» **Your assignment**
Locate the line that contains "Q: What does DFT (r2SCAN) give for LiMgPdAs", then copy it and all later lines of the data below exactly, through the last one.

[Collected data entries]
Q: What does r2SCAN+rVV10 give for K3Be2P2F (space group I4/mmm)?
A: The density is 2.29 g/cm³ and the cohesive energy is 3.42 eV/atom.

Q: What does r2SCAN+U+rVV10 give for LiMnTcBr6 (space group P312)?
A: The density is 4.58 g/cm³ and the energy above competing phases is 21 meV/atom.

Task: estimate the DFT (PBE) result for RbPt₂Se₃ (space group R3̄m, rhombohedral).
Answer: density 6.96 g/cm³ and cohesive energy 3.94 eV/atom

Q: What does r2SCAN+rVV10 give for LuWO₄Cl (space group P1̄, triclinic)?
A: The density is 6.58 g/cm³, the energy above competing phases is -7 meV/atom and the cohesive energy is 6.50 eV/atom.

Q: What does DFT (r2SCAN) give for caesium hexafluorosilicate (Cs₂SiF₆) (space group Fm3̄m, cubic)?
A: The density is 3.86 g/cm³, the energy above competing phases is -89 meV/atom and the cohesive energy is 4.69 eV/atom.

Q: What does DFT (r2SCAN) give for WBe6Al2C6 (space group R-3)?
A: The density is 5.07 g/cm³, the energy above competing phases is 164 meV/atom, the cohesive energy is 5.66 eV/atom and the states at Fermi level is 0.08 per eV per atom.

Q: What does DFT (r2SCAN) give for TaCoOsBe (space group F-43m)?
A: The density is 14.14 g/cm³, the cohesive energy is 6.39 eV/atom and the states at Fermi level is 0.04 per eV per atom.

Task: estimate the DFT (r2SCAN) result for Li2MnTeSe (space group I212121).
Answer: density 3.79 g/cm³ and cohesive energy 3.29 eV/atom

Q: What does r2SCAN+U+rVV10 give for Mn(OH)₃·H₂O (space group P2₁, monoclinic)?
A: The density is 2.83 g/cm³ and the energy above competing phases is 37 meV/atom.

Task: estimate the DFT (r2SCAN) result for ZrSnB₂ (space group P3m1, trigonal).
Answer: density 6.62 g/cm³, energy above competing phases 151 meV/atom, cohesive energy 5.98 eV/atom and states at Fermi level 0.16 per eV per atom

Q: What does DFT (r2SCAN) give for LiMgPdAs (space group P4/nmm, tetragonal) (NM calculation)?
A: The density is 5.62 g/cm³, the cohesive energy is 3.10 eV/atom and the states at Fermi level is 0.011 per eV per atom.

Task: estimate the DFT (r2SCAN) result for BeB₂Te₄ (space group I4̄, tetragonal) (NM calculation).
Answer: density 5.69 g/cm³ and cohesive energy 3.54 eV/atom

Q: What does r2SCAN+rVV10 give for AgAlCl₅ (space group C2/m, monoclinic)?
A: The density is 2.78 g/cm³, the energy above competing phases is 49 meV/atom and the cohesive energy is 3.18 eV/atom.

Experimentally, K2TiO3 (Cmcm) has a density of 3.1 g/cm³ (orthorhombic, 298 K).
Q: What does DFT (PBE) give for K2TiO3 (space group Cmcm)?
A: The density is 2.94 g/cm³, the energy above competing phases is 12 meV/atom and the cohesive energy is 5.16 eV/atom.

In experiments on Rb2PbO3 (Pnma), the density is 5.84 g/cm³ (single crystal, X-ray density, X-ray diffraction).
Q: What does DFT (r2SCAN) give for Rb₂PbO₃ (space group Cmc2₁, orthorhombic)?
A: The density is 5.77 g/cm³, the energy above competing phases is -43 meV/atom and the cohesive energy is 3.49 eV/atom.

Q: What does DFT (r2SCAN) give for CuSb₂As₂I (space group P1̄, triclinic)?
A: The density is 5.39 g/cm³, the energy above competing phases is 29 meV/atom and the cohesive energy is 2.72 eV/atom.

» **Answer box**
Q: What does DFT (r2SCAN) give for LiMgPdAs (space group P4/nmm, tetragonal) (NM calculation)?
A: The density is 5.62 g/cm³, the cohesive energy is 3.10 eV/atom and the states at Fermi level is 0.011 per eV per atom.

Task: estimate the DFT (r2SCAN) result for BeB₂Te₄ (space group I4̄, tetragonal) (NM calculation).
Answer: density 5.69 g/cm³ and cohesive energy 3.54 eV/atom

Q: What does r2SCAN+rVV10 give for AgAlCl₅ (space group C2/m, monoclinic)?
A: The density is 2.78 g/cm³, the energy above competing phases is 49 meV/atom and the cohesive energy is 3.18 eV/atom.

Experimentally, K2TiO3 (Cmcm) has a density of 3.1 g/cm³ (orthorhombic, 298 K).
Q: What does DFT (PBE) give for K2TiO3 (space group Cmcm)?
A: The density is 2.94 g/cm³, the energy above competing phases is 12 meV/atom and the cohesive energy is 5.16 eV/atom.

In experiments on Rb2PbO3 (Pnma), the density is 5.84 g/cm³ (single crystal, X-ray density, X-ray diffraction).
Q: What does DFT (r2SCAN) give for Rb₂PbO₃ (space group Cmc2₁, orthorhombic)?
A: The density is 5.77 g/cm³, the energy above competing phases is -43 meV/atom and the cohesive energy is 3.49 eV/atom.

Q: What does DFT (r2SCAN) give for CuSb₂As₂I (space group P1̄, triclinic)?
A: The density is 5.39 g/cm³, the energy above competing phases is 29 meV/atom and the cohesive energy is 2.72 eV/atom.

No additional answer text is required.